* [ACTIVITY] Copy out the entries below exactly as they stand, but only from the line containing "We ran r2SCAN+rVV10 on" through the line containing "We ran r2SCAN+rVV10//rev-vdW-DF2 on the".

======== DATA

Compound; Symmetry; Case; Method; Remark; Hf 4f XPS chemical shift relative to the defect-free host [eV]
monoclinic hafnium(IV) oxide; #14; Cᵢ, charge +4, atom: Hf with 7 O at 2.06 to 2.27 Å and 1 C at 2.66 Å, 2.7 Å from the defect; HSE06 ΔSCF on r²SCAN geometries; "such values missed their lab check, which had only other elements; the frozen core may make Hf's shifts 10 to 20% too large"; 1.13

DFT results

When pyridine adsorbed on Si0.5Ge0.5(100), with OH on each dimer's Si and H on its Ge, on alternate sides of the row (coverage 0.82 per nm², intact) is calculated with rev-vdW-DF2//r2SCAN+rVV10 (remark: not checked against measurements; one random arrangement of the alloy), the adsorption energy, negative when adsorption is favourable is -0.77 eV.
We ran RPBE//rev-vdW-DF2 on O2 on C2H5-precovered Ru(10-15) (5.9 C2H5/nm²) (lateral cell area: 1.35 nm²) (remark: the same calculation in rev-vdW-DF2 missed its lab check on clean surfaces; it may split as it lands; the layer has a lower arrangement that the search missed; the search may have missed a lower arrangement of the layer) and found that its surface binding energy of the adsorbate, Eb (negative if bound) is -0.96 eV.
We ran r2SCAN+rVV10 on NH3 on unpassivated, bare Cu(100) (associative (non-dissociative) adsorption at 0.99 nm⁻²) (remark: this method missed its lab check) and found that its adsorption energy, negative when adsorption is favourable is -0.89 eV.
When C2H6 adsorbed on bare anatase TiO2(101) (coverage 0.86 per nm², intact) is calculated with rev-vdW-DF2//r2SCAN+rVV10, the adsorption energy, negative when adsorption is favourable is -0.26 eV.
When H2O adsorbed on fluorinated bixbyite In2O3(111), with 10.1 F per nm² (coverage 0.56 per nm², intact) is calculated with HSE06-D3//r2SCAN+rVV10 (remark: not checked against measurements; one of several forms of this termination; a bond of the surface opens), the adsorption energy, negative when adsorption is favourable is -1.33 eV.
We ran r2SCAN+rVV10//rev-vdW-DF2 on the cyclic surface species cyclo[CH2CH2CH2CH2CH2] on the mixed aluminum/cobalt-terminated CoAl(110) face (remark: the same calculation in rev-vdW-DF2 missed its lab check; the slab's lower magnetic state isn't used) and found that its surface binding energy of the adsorbate, Eb (negative if bound) is -0.63 eV and its reaction energy of formation from gaseous CH4 and gaseous H2 is 3.30 eV.
We ran rev-vdW-DF2 on EtNH2 adsorbed on bare cubic TaN(100), distorted (coverage 0.65 per nm², intact) (remark: the same calculation in r2SCAN+rVV10 missed its lab check; the thin slab distorts; the surface is metastable, as it has a lower form) and found that its adsorption energy, negative when adsorption is favourable is -1.52 eV.
When WF6 adsorbed on amorphous HfO2 with 6.7 F per nm² (associative (non-dissociative) adsorption at 0.84 nm⁻²) is calculated with HSE06-D3//r2SCAN+rVV10 (remark: not checked against measurements; one small patch, and a learned potential made the glass; the surface is metastable, as it has a lower form; a bond of the surface opens), the adsorption energy, negative when adsorption is favourable is -1.45 eV.
We ran rev-vdW-DF2//r2SCAN+rVV10 on B(OMe)3 adsorbed on α-cristobalite SiO2(101) with 4.9 single silanols per nm² (coverage 0.61 per nm², intact) (remark: the same calculation in r2SCAN+rVV10 missed its lab check) and found that its adsorption energy, negative when adsorption is favourable is -0.82 eV.
We ran optB88-vdW//rev-vdW-DF2 on Si2H6 adsorbed on Si-terminated C54-TiSi2(111) precovered with 4.4 CH3CH(CH3)O per nm² (1.36 nm² cell) (remark: the same calculation in rev-vdW-DF2 missed its lab check on clean surfaces; the surface itself rearranges; the layer rearranges into a lower form than its reference; an adsorbed state may be short-lived; the search may have missed a lower arrangement of the layer) and found that its surface binding energy of the adsorbate, Eb (negative if bound) is -0.35 eV.
We ran RPBE//rev-vdW-DF2 on HMe-amd adsorbed on Ru/Si-terminated CsCl-type RuSi(110) (HMe-amd: N,N'-dimethylacetamidine) (remark: the same calculation in rev-vdW-DF2 missed its lab check) and found that its surface binding energy of the adsorbate, Eb (negative if bound) is -0.16 eV and its E_form (ref. CH4(g), NH3(g), H2(g)) is 5.16 eV.
When CH3CHCH2 adsorbed on Mo(110) is calculated with r2SCAN+rVV10//rev-vdW-DF2 (remark: the same calculation in rev-vdW-DF2 missed its lab check), the surface binding energy of the adsorbate, Eb (negative if bound) is -1.98 eV and the reaction energy of formation from gaseous CH4 and gaseous H2 is 1.19 eV.
When Hf(OtBu)4 adsorbed on amorphous Al2O3 with 7.2 OH per nm² (associative (non-dissociative) adsorption at 0.45 nm⁻²) is calculated with r2SCAN+rVV10 (remark: not checked against measurements; partly dissociated, with a bond stretched by over 18%; one small patch, and a learned potential made the glass; the surface is metastable, as it has a lower form; a bond of the surface opens), the adsorption energy, negative when adsorption is favourable is -2.14 eV.
We ran RPBE//rev-vdW-DF2 on SiH3N(CH3)2 on Co/Si-terminated CoSi(100) (remark: the same calculation in rev-vdW-DF2 missed its lab check; some starts fell apart, so it may be short-lived) and found that its surface binding energy of the adsorbate, Eb (negative if bound) is -0.81 eV and its formation energy (gas-phase reference states: CH4, NH3, SiH4, H2) is 1.32 eV.
We ran r2SCAN+rVV10//rev-vdW-DF2 on AlI3 adsorbed on Al-terminated θ-CuAl2(001) precovered with 15.7 Al per nm² (lateral cell area: 1.46 nm²) (remark: the same calculation in rev-vdW-DF2 missed its lab check on clean surfaces; an adsorbed state may be short-lived) and found that its surface binding energy of the adsorbate, Eb (negative if bound) is -2.06 eV and its E_ads − E_ads(clean surface), positive if weaker is 0.08 eV.
When Hf(MeCp)2Me(OMe) adsorbed on bare α-MoO3(010) (associative (non-dissociative) adsorption at 0.77 nm⁻²) is calculated with r2SCAN+rVV10 (remark: not checked against measurements; electrons probably enter the slab's conduction band, so it's sensitive to the cell and method; at best metastable, as a reacted form is lower in r2SCAN+rVV10), the adsorption energy, negative when adsorption is favourable is -0.92 eV.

Computed values

Mn2 Na2 Se3 [C2/c]
functional: r2SCAN
m<sub>e</sub>* along b: 1.2 mₑ
electron effective mass along a direction 19° from the reciprocal axis c*: 1.7 mₑ
effective mass of electrons at an angle of 19° to the crystallographic a axis: 2.9 mₑ

C<sub>2</sub>H<sub>6</sub>MnO<sub>6</sub>P<sub>2</sub> [P-1]
functional: r2SCAN+rVV10
on-site magnetic moment m_Mn: 4.17 μB

Ni2 Pt1 [Fmm2]
functional: r2SCAN
saturation magnetization: 0.63 T
spin polarization P at the Fermi energy: -72 %

As1 Br2 La2 [P-3m1]
functional: r2SCAN+rVV10
average La Bader charge: 1.67 e
average As Bader charge: -1.84 e
average Br Bader charge: -0.75 e

Rh2IrCu [P4/mmm]
functional: r2SCAN
elastic shear modulus: 139 GPa
E-modulus: 354 GPa
Poisson ratio: 0.27
theoretical density: 14.3 g cm⁻³
bulk modulus −V(∂P/∂V): 257 GPa
universal anisotropy index A^U: 0.46

Ag1 Sn3 Te4 [I4/mmm]
functional: r2SCAN+rVV10
elastic shear modulus: 22.7 GPa
E-modulus: 59.3 GPa
Poisson ratio: 0.31
theoretical density: 6.87 g cm⁻³
bulk modulus −V(∂P/∂V): 51.8 GPa
universal anisotropy index A^U: 2.0

Pd2 Ti1 Zn1 [Fm-3m]
functional: r2SCAN
average Ti Bader charge: 1.55 e
average Pd Bader charge: -0.91 e
average Zn Bader charge: 0.27 e

B1 Ir1 Zn1 [P2<sub>1</sub>/m], 193Ir Mössbauer parameters
functional: r2SCAN
Ir isomer shift relative to Ir metal: -0.23 mm/s

Ca2 Cu3 Si2 [C2/m]
functional: r2SCAN
mean atomic volume: 17.7 A^3/atom

C12H12ClFN2O3 [P-1]
functional: r2SCAN+rVV10
minimum carbon–chlorine bond distance d<sub>min</sub>: 1.78 Å

O1 Se1 V1 [P3m1]
functional: r2SCAN+rVV10
average Bader volume of V: 8.8 Å^3
average Bader volume of O: 13.9 Å^3
average Bader volume of Se: 24.0 Å^3

Cu11 Ga3 [Amm2]
functional: r2SCAN
hyperbolic bandwidth: 0.00 eV
avg. Im ε<sub>inter</sub> for λ from 800 to 2500 nm: 32

C<sub>11</sub>H<sub>11</sub>F<sub>3</sub>N<sub>2</sub>O<sub>3</sub>S [P-1]
functional: r2SCAN+rVV10
n(N 2p) per atom summed over filled states: 3.5
mean energy of the filled nitrogen 2p states measured from the valence band edge: -4.28 eV
n(S 3p) per atom summed over filled states: 1.4
mean energy of the filled sulfur 3p states measured from the valence band edge: -7.75 eV
n(F 2p) per atom summed over filled states: 5.1
mean energy of the filled fluorine 2p states measured from the valence band edge: -7.01 eV

C17H8Br2O3 [C2/c]
functional: r2SCAN+rVV10
enthalpy of formation: -0.08 eV per atom

Co1 O6 Pt1 Sr3 [C2/c]
functional: r2SCAN+U
band gap pressure coefficient: 5.7 meV/GPa
calculated ∂E<sub>g</sub>/∂(ln V): -0.69 eV
calculated direct band gap deformation potential ∂E<sub>g</sub>,dir/∂ln V: -1.65 eV
fractional change in magnetic moment per fractional change in volume: 0.00
bulk modulus −V(∂P/∂V): 121 GPa

Nb5 Zr1 [Cmmm]
functional: r2SCAN
EFG V<sub>zz</sub> (Zr): -1.75 ×10²¹ V/m²
electric field gradient asymmetry η at the zirconium nucleus: 0.77
Zr NQCC (absolute value): 7.44 MHz
highest zero-field quadrupole resonance frequency of the Zr nuclei: 2.04 MHz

================

* [YOUR RESPONSE]
We ran r2SCAN+rVV10 on NH3 on unpassivated, bare Cu(100) (associative (non-dissociative) adsorption at 0.99 nm⁻²) (remark: this method missed its lab check) and found that its adsorption energy, negative when adsorption is favourable is -0.89 eV.
When C2H6 adsorbed on bare anatase TiO2(101) (coverage 0.86 per nm², intact) is calculated with rev-vdW-DF2//r2SCAN+rVV10, the adsorption energy, negative when adsorption is favourable is -0.26 eV.
When H2O adsorbed on fluorinated bixbyite In2O3(111), with 10.1 F per nm² (coverage 0.56 per nm², intact) is calculated with HSE06-D3//r2SCAN+rVV10 (remark: not checked against measurements; one of several forms of this termination; a bond of the surface opens), the adsorption energy, negative when adsorption is favourable is -1.33 eV.
We ran r2SCAN+rVV10//rev-vdW-DF2 on the cyclic surface species cyclo[CH2CH2CH2CH2CH2] on the mixed aluminum/cobalt-terminated CoAl(110) face (remark: the same calculation in rev-vdW-DF2 missed its lab check; the slab's lower magnetic state isn't used) and found that its surface binding energy of the adsorbate, Eb (negative if bound) is -0.63 eV and its reaction energy of formation from gaseous CH4 and gaseous H2 is 3.30 eV.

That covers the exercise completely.